From the data below, repeat exactly the lines from the line with "Ge5 0.00030 0.00006 0.00011" to the line with "Br26 0.00048 0.00018 -0.00067", both included.
-=-=-
Br25 -0.00062 0.00053 -0.00004
Br26 0.00049 0.00019 -0.00072
Br27 -0.00017 0.00076 0.00151
Br28 0.00001 0.00040 0.00116
Br29 0.00039 0.00025 -0.00001
Br30 -0.00022 0.00026 0.00024
Br31 0.00036 -0.00083 -0.00133
Br32 0.00034 0.00040 -0.00140
Ba1 -0.00142 0.00073 -0.00056
Ba2 -0.00039 -0.00059 0.00044
Ba3 0.00242 0.00038 0.00055
Ba4 0.00067 0.00036 -0.00033

Br5 moved by -0.01500 0.00000 -0.00001
Ge1 0.00075 0.00027 -0.00023
Ge2 -0.00021 0.00072 0.00038
Ge3 0.00023 -0.00098 0.00146
Ge4 -0.11931 -0.00311 -0.07509
Ge5 0.00021 0.00006 0.00039
Ge6 -0.00013 -0.00061 0.00187
Br1 -0.00615 0.00021 -0.00200
Br2 -0.00104 -0.00013 0.00079
Br3 -0.00047 0.00049 0.00109
Br4 -0.00036 0.00007 0.00054
Br5 0.13946 0.00403 0.08618
Br6 -0.01381 -0.00122 -0.00375
Br7 -0.00001 -0.00123 0.00032
Br8 -0.00010 0.00093 -0.00027
Br9 -0.00078 -0.00074 -0.00019
Br10 0.00060 -0.00017 -0.00052
Br11 -0.00013 -0.00069 0.00126
Br12 -0.00010 -0.00035 0.00126
Br13 0.00017 0.00074 0.00021
Br14 -0.00040 0.00055 0.00035
Br15 0.00020 0.00006 -0.00092
Br16 -0.00005 -0.00053 -0.00148
Br17 0.00018 0.00052 -0.00095
Br18 0.00054 -0.00060 -0.00188
Br19 0.00125 0.00010 -0.00114
Br20 0.00084 -0.00027 -0.00033
Br21 0.00001 0.00028 -0.00080
Br22 -0.00099 0.00016 0.00010
Br23 0.00052 -0.00106 -0.00242
Br24 -0.00008 0.00085 -0.00435
Br25 -0.00064 0.00054 -0.00006
Br26 0.00047 0.00022 -0.00071
Br27 -0.00016 0.00071 0.00146
Br28 0.00001 0.00047 0.00109
Br29 0.00019 0.00035 0.00015
Br30 -0.00063 0.00030 0.00033
Br31 0.00038 -0.00083 -0.00136
Br32 0.00036 0.00041 -0.00143
Ba1 0.00099 -0.00171 0.00097
Ba2 0.00072 0.00078 -0.00016
Ba3 -0.00221 0.00069 -0.00067
Ba4 -0.00031 -0.00027 0.00051

Br5 moved by 0.00000 0.01500 0.00000
Ge1 -0.00178 -0.00016 -0.00032
Ge2 -0.00025 0.00073 0.00043
Ge3 -0.00003 -0.00124 0.00168
Ge4 0.00241 0.01479 0.00281
Ge5 0.00029 0.00006 0.00044
Ge6 -0.00002 -0.00084 0.00163
Br1 -0.00056 0.00111 0.00020
Br2 -0.00082 -0.00024 0.00079
Br3 -0.00106 -0.00011 0.00045
Br4 -0.00083 0.00032 0.00145
Br5 -0.00333 -0.02207 -0.00172
Br6 0.00001 -0.00346 0.00014
Br7 0.00126 0.00032 -0.00067
Br8 0.00014 0.00107 -0.00047
Br9 -0.00083 -0.00073 -0.00025
Br10 0.00060 -0.00017 -0.00051
Br11 -0.00013 -0.00070 0.00125
Br12 -0.00010 -0.00034 0.00125
Br13 0.00013 0.00082 0.00040
Br14 -0.00034 0.00085 0.00073
Br15 0.00022 0.00000 -0.00102
Br16 -0.00001 -0.00052 -0.00144
Br17 0.00040 0.00053 -0.00080
Br18 0.00036 -0.00045 -0.00184
Br19 0.00085 0.00065 -0.00195
Br20 0.00075 0.00011 -0.00032
Br21 0.00072 0.00012 -0.00041
Br22 0.00009 0.00326 -0.00022
Br23 0.00571 0.00090 0.00690
Br24 -0.00477 0.00173 -0.00820
Br25 -0.00063 0.00053 -0.00007
Br26 0.00049 0.00020 -0.00076
Br27 -0.00017 0.00071 0.00145
Br28 0.00000 0.00046 0.00109
Br29 0.00026 0.00069 0.00007
Br30 -0.00044 0.00059 0.00026
Br31 0.00037 -0.00081 -0.00135
Br32 0.00037 0.00047 -0.00146
Ba1 -0.00046 0.00039 0.00033
Ba2 -0.00003 -0.00025 0.00048
Ba3 0.00094 0.00055 -0.00037
Ba4 0.00025 0.00014 -0.00008

Br5 moved by 0.00000 -0.01500 0.00000
Ge1 -0.00169 0.00072 -0.00009
Ge2 -0.00023 0.00072 0.00022
Ge3 -0.00017 -0.00067 0.00146
Ge4 -0.00687 -0.01362 -0.00477
Ge5 0.00024 0.00006 0.00023
Ge6 0.00013 -0.00031 0.00146
Br1 -0.00055 -0.00071 0.00084
Br2 -0.00099 -0.00013 0.00088
Br3 -0.00070 0.00030 0.00082
Br4 -0.00048 -0.00074 0.00011
Br5 0.00564 0.02172 0.00192
Br6 0.00005 0.00283 -0.00045
Br7 0.00025 -0.00126 0.00003
Br8 0.00085 -0.00019 -0.00088
Br9 -0.00081 -0.00072 -0.00020
Br10 0.00060 -0.00016 -0.00049
Br11 -0.00013 -0.00065 0.00131
Br12 -0.00009 -0.00038 0.00130
Br13 0.00013 0.00064 0.00039
Br14 -0.00038 0.00010 0.00086
Br15 0.00026 0.00012 -0.00078
Br16 -0.00001 -0.00053 -0.00152
Br17 0.00032 0.00044 -0.00069
Br18 0.00047 -0.00055 -0.00182
Br19 0.00101 -0.00088 0.00103
Br20 0.00080 -0.00019 -0.00056
Br21 0.00067 0.00038 -0.00049
Br22 -0.00001 -0.00285 -0.00040
Br23 -0.00485 -0.00258 -0.00736
Br24 0.00654 -0.00173 0.00762
Br25 -0.00063 0.00053 -0.00003
Br26 0.00047 0.00021 -0.00067
Br27 -0.00017 0.00076 0.00151
Br28 0.00002 0.00042 0.00115
Br29 0.00031 -0.00009 0.00006
Br30 -0.00041 -0.00002 0.00031
Br31 0.00037 -0.00086 -0.00135
Br32 0.00033 0.00035 -0.00137
Ba1 0.00002 -0.00134 0.00004
Ba2 0.00036 0.00043 -0.00017
Ba3 -0.00078 0.00051 0.00027
Ba4 0.00010 -0.00004 0.00028

Br5 moved by -0.00233 -0.00138 0.01475
Ge1 -0.00274 0.00032 0.00160
Ge2 -0.00024 0.00072 -0.00026
Ge3 -0.00020 -0.00090 0.00117
Ge4 0.05619 0.00214 0.05998
Ge5 0.00031 0.00005 -0.00025
Ge6 0.00070 -0.00054 0.00060
Br1 0.00130 0.00031 0.00338
Br2 -0.00075 -0.00022 0.00094
Br3 -0.00118 -0.00008 0.00047
Br4 -0.00101 0.00078 0.00164
Br5 -0.06556 0.00052 -0.07173
Br6 -0.00626 -0.00017 -0.00354
Br7 0.00022 -0.00144 -0.00010
Br8 0.00022 0.00107 -0.00068
Br9 -0.00086 -0.00070 -0.00019
Br10 0.00059 -0.00015 -0.00035
Br11 -0.00015 -0.00052 0.00146
Br12 -0.00007 -0.00049 0.00144
Br13 0.00008 0.00072 0.00052
Br14 -0.00050 0.00039 0.00165
Br15 0.00024 0.00019 -0.00073
Br16 0.00002 -0.00064 -0.00133
Br17 0.00054 0.00035 -0.00026
Br18 0.00034 -0.00045 -0.00146
Br19 0.00124 -0.00235 0.00378
Br20 0.00056 0.00002 -0.00035
Br21 0.00093 0.00023 -0.00060
Br22 0.00045 -0.00013 -0.00075
Br23 0.00567 0.00237 0.00239
Br24 0.00800 -0.00360 0.00474
Br25 -0.00062 0.00052 0.00003
Br26 0.00046 0.00017 -0.00058
Br27 -0.00019 0.00088 0.00166
Br28 0.00003 0.00028 0.00131
Br29 0.00039 0.00022 0.00001
Br30 -0.00043 0.00024 0.00005
Br31 0.00029 -0.00072 -0.00119
Br32 0.00030 0.00028 -0.00126
Ba1 -0.00103 0.00039 0.00001
Ba2 -0.00019 -0.00032 0.00010
Ba3 0.00243 0.00007 -0.00270
Ba4 0.00050 0.00022 -0.00063

Br5 moved by 0.00233 0.00138 -0.01475
Ge1 -0.00074 0.00023 -0.00203
Ge2 -0.00023 0.00072 0.00090
Ge3 -0.00001 -0.00100 0.00197
Ge4 -0.05782 -0.00064 -0.06082
Ge5 0.00022 0.00006 0.00092
Ge6 -0.00059 -0.00061 0.00248
Br1 -0.00241 0.00012 -0.00241
Br2 -0.00106 -0.00015 0.00073
Br3 -0.00057 0.00027 0.00081
Br4 -0.00029 -0.00119 -0.00009
Br5 0.06475 -0.00130 0.07096
Br6 0.00642 -0.00046 0.00322
Br7 0.00128 0.00049 -0.00054
Br8 0.00077 -0.00019 -0.00066
Br9 -0.00079 -0.00075 -0.00027
Br10 0.00061 -0.00018 -0.00065
Br11 -0.00011 -0.00083 0.00111
Br12 -0.00012 -0.00023 0.00111
Br13 0.00018 0.00074 0.00026
Br14 -0.00022 0.00056 -0.00005
Br15 0.00024 -0.00006 -0.00107
Br16 -0.00004 -0.00041 -0.00162
Br17 0.00018 0.00062 -0.00124
Br18 0.00049 -0.00054 -0.00221
Br19 0.00062 0.00220 -0.00482
Br20 0.00099 -0.00010 -0.00053
Br21 0.00046 0.00028 -0.00030
Br22 -0.00034 0.00056 0.00014
Br23 -0.00474 -0.00394 -0.00286
Br24 -0.00610 0.00347 -0.00527
Br25 -0.00064 0.00055 -0.00013
Br26 0.00050 0.00023 -0.00085
Br27 -0.00015 0.00059 0.00131
Br28 -0.00001 0.00060 0.00094
Br29 0.00018 0.00038 0.00011
Br30 -0.00041 0.00032 0.00051
Br31 0.00045 -0.00094 -0.00150
Br32 0.00041 0.00054 -0.00157
Ba1 0.00060 -0.00137 0.00037
Ba2 0.00052 0.00051 0.00019
Ba3 -0.00231 0.00101 0.00262
Ba4 -0.00015 -0.00012 0.00083

Br6 moved by 0.01500 0.00000 0.00001
Ge1 -0.00416 -0.00005 -0.00068
Ge2 -0.00023 0.00072 0.00055
Ge3 -0.00041 -0.00097 0.00161
Ge4 0.10940 0.00283 -0.06280
Ge5 0.00023 0.00005 0.00054
Ge6 0.00025 -0.00058 0.00205
Br1 0.00667 -0.00097 -0.00331
Br2 -0.00112 -0.00021 0.00067
Br3 -0.00052 0.00043 0.00092
Br4 -0.00099 -0.00023 0.00071
Br5 0.01459 -0.00032 -0.00435
Br6 -0.13703 -0.00331 0.07003
Br7 0.00137 -0.00081 0.00027
Br8 0.00134 0.00129 0.00019
Br9 -0.00082 -0.00073 -0.00024
Br10 0.00062 -0.00017 -0.00056
Br11 -0.00013 -0.00074 0.00120
Br12 -0.00011 -0.00030 0.00121
Br13 0.00015 0.00070 -0.00011
Br14 -0.00038 0.00048 0.00057
Br15 0.00028 0.00003 -0.00096
Br16 0.00002 -0.00050 -0.00153
Br17 0.00041 0.00046 -0.00084
Br18 0.00041 -0.00054 -0.00208
Br19 0.00062 -0.00012 -0.00041
Br20 0.00134 0.00037 -0.00136
Br21 0.00175 0.00017 0.00012
Br22 0.00069 0.00023 -0.00058
Br23 0.00084 -0.00158 -0.00327
Br24 0.00164 0.00115 -0.00411
Br25 -0.00062 0.00055 -0.00007
Br26 0.00048 0.00022 -0.00076
Br27 -0.00016 0.00069 0.00142
Br28 0.00000 0.00049 0.00106
Br29 0.00045 0.00033 0.00008
Br30 -0.00031 0.00029 0.00034
Br31 0.00036 -0.00087 -0.00140
Br32 0.00033 0.00044 -0.00147
Ba1 -0.00028 -0.00130 0.00016
Ba2 0.00006 0.00055 0.00006
Ba3 0.00258 0.00188 0.00666
Ba4 0.00039 -0.00005 0.00045

Br6 moved by -0.01500 0.00000 -0.00001
Ge1 0.00070 0.00060 0.00032
Ge2 -0.00024 0.00073 0.00008
Ge3 0.00020 -0.00094 0.00151
Ge4 -0.11850 -0.00156 0.06640
Ge5 0.00030 0.00006 0.00011
Ge6 -0.00014 -0.00057 0.00100
Br1 -0.00760 0.00135 0.00419
Br2 -0.00068 -0.00016 0.00100
Br3 -0.00123 -0.00023 0.00037
Br4 -0.00031 -0.00015 0.00085
Br5 -0.01379 -0.00027 0.00406
Br6 0.14308 0.00280 -0.07527
Br7 0.00016 -0.00016 -0.00093
Br8 -0.00033 -0.00039 -0.00154
Br9 -0.00083 -0.00072 -0.00021
Br10 0.00058 -0.00016 -0.00044
Br11 -0.00014 -0.00061 0.00137
Br12 -0.00008 -0.00042 0.00135
Br13 0.00011 0.00076 0.00090
Br14 -0.00034 0.00047 0.00104
Br15 0.00020 0.00010 -0.00084
Br16 -0.00004 -0.00056 -0.00143
Br17 0.00032 0.00051 -0.00064
Br18 0.00042 -0.00046 -0.00157
Br19 0.00126 -0.00013 -0.00048
Br20 0.00020 -0.00046 0.00048
Br21 -0.00037 0.00034 -0.00103
Br22 -0.00059 0.00020 -0.00005
Br23 -0.00006 -0.00003 0.00283
Br24 0.00008 -0.00121 0.00353
Br25 -0.00064 0.00052 -0.00003
Br26 0.00048 0.00018 -0.00067
Br27 -0.00018 0.00078 0.00155
Br28 0.00001 0.00038 0.00119
Br29 0.00012 0.00027 0.00006
Br30 -0.00054 0.00028 0.00024
Br31 0.00038 -0.00080 -0.00129
Br32 0.00037 0.00037 -0.00136
Ba1 -0.00016 0.00032 0.00025
Ba2 0.00027 -0.00035 0.00022
Ba3 -0.00240 -0.00082 -0.00686
Ba4 -0.00004 0.00015 -0.00026

Br6 moved by 0.00000 0.01500 0.00000
Ge1 -0.00166 0.00018 -0.00020
Ge2 -0.00025 0.00073 0.00045
Ge3 -0.00007 -0.00122 0.00169
Ge4 -0.00040 0.01337 -0.00190
Ge5 0.00027 0.00006 0.00045
Ge6 -0.00001 -0.00082 0.00168
Br1 -0.00081 0.00044 0.00004
Br2 -0.00073 -0.00028 0.00075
-=-=-
▶ **Answer box**
Ge5 0.00030 0.00006 0.00011
Ge6 -0.00014 -0.00057 0.00100
Br1 -0.00760 0.00135 0.00419
Br2 -0.00068 -0.00016 0.00100
Br3 -0.00123 -0.00023 0.00037
Br4 -0.00031 -0.00015 0.00085
Br5 -0.01379 -0.00027 0.00406
Br6 0.14308 0.00280 -0.07527
Br7 0.00016 -0.00016 -0.00093
Br8 -0.00033 -0.00039 -0.00154
Br9 -0.00083 -0.00072 -0.00021
Br10 0.00058 -0.00016 -0.00044
Br11 -0.00014 -0.00061 0.00137
Br12 -0.00008 -0.00042 0.00135
Br13 0.00011 0.00076 0.00090
Br14 -0.00034 0.00047 0.00104
Br15 0.00020 0.00010 -0.00084
Br16 -0.00004 -0.00056 -0.00143
Br17 0.00032 0.00051 -0.00064
Br18 0.00042 -0.00046 -0.00157
Br19 0.00126 -0.00013 -0.00048
Br20 0.00020 -0.00046 0.00048
Br21 -0.00037 0.00034 -0.00103
Br22 -0.00059 0.00020 -0.00005
Br23 -0.00006 -0.00003 0.00283
Br24 0.00008 -0.00121 0.00353
Br25 -0.00064 0.00052 -0.00003
Br26 0.00048 0.00018 -0.00067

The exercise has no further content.